### Aim of the task
From the records below, output exactly the lines running from the line containing "Within r²SCAN, Ni5AuAl4" through the line containing "YCo5P3 (Pnma) was", and no others.

### Data
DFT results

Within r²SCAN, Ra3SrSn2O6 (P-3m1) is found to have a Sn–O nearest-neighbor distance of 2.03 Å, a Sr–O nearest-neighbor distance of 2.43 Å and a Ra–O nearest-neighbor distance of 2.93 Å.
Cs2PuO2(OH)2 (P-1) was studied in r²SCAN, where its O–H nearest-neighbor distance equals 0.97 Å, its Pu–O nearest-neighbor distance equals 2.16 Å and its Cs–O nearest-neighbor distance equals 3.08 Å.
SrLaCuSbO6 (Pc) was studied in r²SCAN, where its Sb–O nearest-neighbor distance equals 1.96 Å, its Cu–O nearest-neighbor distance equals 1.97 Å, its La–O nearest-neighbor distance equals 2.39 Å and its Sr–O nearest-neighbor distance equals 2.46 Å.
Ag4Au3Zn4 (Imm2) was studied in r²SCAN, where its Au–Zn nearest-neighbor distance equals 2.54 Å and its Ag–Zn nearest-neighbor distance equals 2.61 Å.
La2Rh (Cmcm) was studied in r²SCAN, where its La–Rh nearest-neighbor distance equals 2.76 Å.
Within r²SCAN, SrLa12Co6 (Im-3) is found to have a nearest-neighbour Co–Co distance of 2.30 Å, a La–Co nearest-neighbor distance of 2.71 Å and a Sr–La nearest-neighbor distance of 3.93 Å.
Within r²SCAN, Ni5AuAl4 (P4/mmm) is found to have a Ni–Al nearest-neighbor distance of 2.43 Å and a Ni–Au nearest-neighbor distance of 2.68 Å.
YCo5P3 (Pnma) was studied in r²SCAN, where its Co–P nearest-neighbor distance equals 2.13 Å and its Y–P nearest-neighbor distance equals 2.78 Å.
* * *
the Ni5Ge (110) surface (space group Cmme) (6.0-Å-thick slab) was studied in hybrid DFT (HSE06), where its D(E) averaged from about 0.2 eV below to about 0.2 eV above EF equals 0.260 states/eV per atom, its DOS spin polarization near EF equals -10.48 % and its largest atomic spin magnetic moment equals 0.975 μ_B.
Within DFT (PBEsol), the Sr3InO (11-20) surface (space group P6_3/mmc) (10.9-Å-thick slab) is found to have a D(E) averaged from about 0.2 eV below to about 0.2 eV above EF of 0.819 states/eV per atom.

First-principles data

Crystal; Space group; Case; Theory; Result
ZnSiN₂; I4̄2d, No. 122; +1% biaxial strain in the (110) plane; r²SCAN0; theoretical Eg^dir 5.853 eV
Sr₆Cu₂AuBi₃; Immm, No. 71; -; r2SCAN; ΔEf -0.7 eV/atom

### Answer to this problem
Within r²SCAN, Ni5AuAl4 (P4/mmm) is found to have a Ni–Al nearest-neighbor distance of 2.43 Å and a Ni–Au nearest-neighbor distance of 2.68 Å.
YCo5P3 (Pnma) was studied in r²SCAN, where its Co–P nearest-neighbor distance equals 2.13 Å and its Y–P nearest-neighbor distance equals 2.78 Å.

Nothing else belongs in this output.